WORK TO COMPLETE →
Please reproduce the entries in full. Keep every character the same.

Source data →
□ □ □

PtNi2Si6 (11-20) (space group P-3m1), 5.9 Å thick layer
functional: GGA-PBEsol
remark: doubtful: it includes the strain energy of another functional's geometry
surface energy: 1.5 J/m²

TiSiO4 (010) (space group Cmmm), 9.6 Å thick layer
functional: PBEsol+U
remark: doubtful: it includes the strain energy of another functional's geometry
surface energy: 1.3 J/m²

C40 VSi2 (0001), 12.6 Å thick layer
functional: LDA
remark: doubtful: it includes the strain energy of another functional's geometry
surface energy: 2.5 J/m²

WC-type NbN (11-20), 7.4 Å thick layer
functional: PET-OMat-S (machine-learned potential)
surface energy: 2.7 J/m²

Pd (110) (space group Fm-3m), 4.2 Å thick layer
functional: EAM (force field)
surface energy: 1.5 J/m²
measured: Pd (fcc, Fm-3m): mean surface energy 2.1 J/m²

TaMo4 (space group I4/m), (110) surface, 14.9 Å film
functional: AM05
remark: doubtful: it includes the strain energy of another functional's geometry
surface energy: 3.5 J/m²

antifluorite Be2B (111), 10.6 Å thick layer
functional: r²SCAN
remark: doubtful: it includes the strain energy of another functional's geometry
surface energy: 1.8 J/m²

PtVSi (10-10) (space group P63/mmc), 10.9 Å thick layer
functional: MACE-MPA-0 (machine-learned potential)
surface energy: 1.6 J/m²

NaAlGe (100) (space group P4/nmm), 8.4 Å thick layer
functional: MACE-MPA-0 (machine-learned potential)
surface energy: 0.6 J/m²

LiVO2 (space group R-3m), (11-20) surface, 5.5 Å film
functional: AM05
surface energy: 1.3 J/m²

rocksalt YN (001), 9.8 Å thick layer
functional: SevenNet-l3i5 (machine-learned potential)
surface energy: 0.9 J/m²

CeFeSi (100) (space group P4/nmm), 4.0 Å thick layer
functional: GGA-PBE
surface energy: 1.3 J/m²

HgSnCO (11-20) (space group R3m), 10.9 Å thick layer
functional: GGA-PBE
surface energy: 0.9 J/m²

WC-type WN (11-20), 10.0 Å thick layer
functional: PW91
remark: doubtful: it includes the strain energy of another functional's geometry
surface energy: 1.8 J/m²

AgCuCl2 (11-20) (space group P3m1), 7.9 Å thick layer
functional: GGA-PBEsol
remark: doubtful: it includes the strain energy of another functional's geometry
surface energy: 0.0 J/m²

L12 Ni3Fe (111) (space group Pm-3m), 8.2 Å thick layer
functional: EAM (force field)
surface energy: 1.7 J/m²

RbLuSe2 (11-20) (space group R-3m), 6.2 Å thick layer
functional: PBE+D3(BJ)
surface energy: 0.8 J/m²

tetragonal SrMoO4 (001), 12.2 Å thick layer
functional: GGA-PBE
surface energy: 0.4 J/m²

WC-type VN (space group P-6m2), (11-20) surface, 4.1 Å film
functional: GGA-PBE
surface energy: 3.2 J/m²

InAl4P3As2 (010) (space group Cm), 6.0 Å thick layer
functional: PET-OMat-S (machine-learned potential)
surface energy: 0.8 J/m²

WMoSi4 (100) (space group C2/m), 7.8 Å thick layer
functional: GGA-PBE
remark: doubtful: it includes the strain energy of another functional's geometry
surface energy: 2.4 J/m²

LaRhGe3 (100) (space group I4mm), 4.4 Å thick layer
functional: PET-OMAD-S (machine-learned potential)
surface energy: 1.0 J/m²

CrTiHfN3 (110) (space group I4mm), 4.3 Å thick layer
functional: MACE-MPA-0 (machine-learned potential)
surface energy: 1.3 J/m²

CdO (space group Fm-3m), (110) surface, 10.1 Å film
functional: LDA
surface energy: 1.8 J/m²
measured: CdO (Fm-3m): mean surface energy 0.5 J/m² (rough surface enthalpy from heat of dissolution of powder, heat of solution calorimetry)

First-principles data

According to hybrid DFT (HSE06), GaPS2Se2 (C2) (remark: doubtful: it includes the strain energy of another functional's geometry) has a ΔHf of -0.42 eV/atom.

□ □ □

YOUR SOLUTION →
PtNi2Si6 (11-20) (space group P-3m1), 5.9 Å thick layer
functional: GGA-PBEsol
remark: doubtful: it includes the strain energy of another functional's geometry
surface energy: 1.5 J/m²

TiSiO4 (010) (space group Cmmm), 9.6 Å thick layer
functional: PBEsol+U
remark: doubtful: it includes the strain energy of another functional's geometry
surface energy: 1.3 J/m²

C40 VSi2 (0001), 12.6 Å thick layer
functional: LDA
remark: doubtful: it includes the strain energy of another functional's geometry
surface energy: 2.5 J/m²

WC-type NbN (11-20), 7.4 Å thick layer
functional: PET-OMat-S (machine-learned potential)
surface energy: 2.7 J/m²

Pd (110) (space group Fm-3m), 4.2 Å thick layer
functional: EAM (force field)
surface energy: 1.5 J/m²
measured: Pd (fcc, Fm-3m): mean surface energy 2.1 J/m²

TaMo4 (space group I4/m), (110) surface, 14.9 Å film
functional: AM05
remark: doubtful: it includes the strain energy of another functional's geometry
surface energy: 3.5 J/m²

antifluorite Be2B (111), 10.6 Å thick layer
functional: r²SCAN
remark: doubtful: it includes the strain energy of another functional's geometry
surface energy: 1.8 J/m²

PtVSi (10-10) (space group P63/mmc), 10.9 Å thick layer
functional: MACE-MPA-0 (machine-learned potential)
surface energy: 1.6 J/m²

NaAlGe (100) (space group P4/nmm), 8.4 Å thick layer
functional: MACE-MPA-0 (machine-learned potential)
surface energy: 0.6 J/m²

LiVO2 (space group R-3m), (11-20) surface, 5.5 Å film
functional: AM05
surface energy: 1.3 J/m²

rocksalt YN (001), 9.8 Å thick layer
functional: SevenNet-l3i5 (machine-learned potential)
surface energy: 0.9 J/m²

CeFeSi (100) (space group P4/nmm), 4.0 Å thick layer
functional: GGA-PBE
surface energy: 1.3 J/m²

HgSnCO (11-20) (space group R3m), 10.9 Å thick layer
functional: GGA-PBE
surface energy: 0.9 J/m²

WC-type WN (11-20), 10.0 Å thick layer
functional: PW91
remark: doubtful: it includes the strain energy of another functional's geometry
surface energy: 1.8 J/m²

AgCuCl2 (11-20) (space group P3m1), 7.9 Å thick layer
functional: GGA-PBEsol
remark: doubtful: it includes the strain energy of another functional's geometry
surface energy: 0.0 J/m²

L12 Ni3Fe (111) (space group Pm-3m), 8.2 Å thick layer
functional: EAM (force field)
surface energy: 1.7 J/m²

RbLuSe2 (11-20) (space group R-3m), 6.2 Å thick layer
functional: PBE+D3(BJ)
surface energy: 0.8 J/m²

tetragonal SrMoO4 (001), 12.2 Å thick layer
functional: GGA-PBE
surface energy: 0.4 J/m²

WC-type VN (space group P-6m2), (11-20) surface, 4.1 Å film
functional: GGA-PBE
surface energy: 3.2 J/m²

InAl4P3As2 (010) (space group Cm), 6.0 Å thick layer
functional: PET-OMat-S (machine-learned potential)
surface energy: 0.8 J/m²

WMoSi4 (100) (space group C2/m), 7.8 Å thick layer
functional: GGA-PBE
remark: doubtful: it includes the strain energy of another functional's geometry
surface energy: 2.4 J/m²

LaRhGe3 (100) (space group I4mm), 4.4 Å thick layer
functional: PET-OMAD-S (machine-learned potential)
surface energy: 1.0 J/m²

CrTiHfN3 (110) (space group I4mm), 4.3 Å thick layer
functional: MACE-MPA-0 (machine-learned potential)
surface energy: 1.3 J/m²

CdO (space group Fm-3m), (110) surface, 10.1 Å film
functional: LDA
surface energy: 1.8 J/m²
measured: CdO (Fm-3m): mean surface energy 0.5 J/m² (rough surface enthalpy from heat of dissolution of powder, heat of solution calorimetry)

First-principles data

According to hybrid DFT (HSE06), GaPS2Se2 (C2) (remark: doubtful: it includes the strain energy of another functional's geometry) has a ΔHf of -0.42 eV/atom.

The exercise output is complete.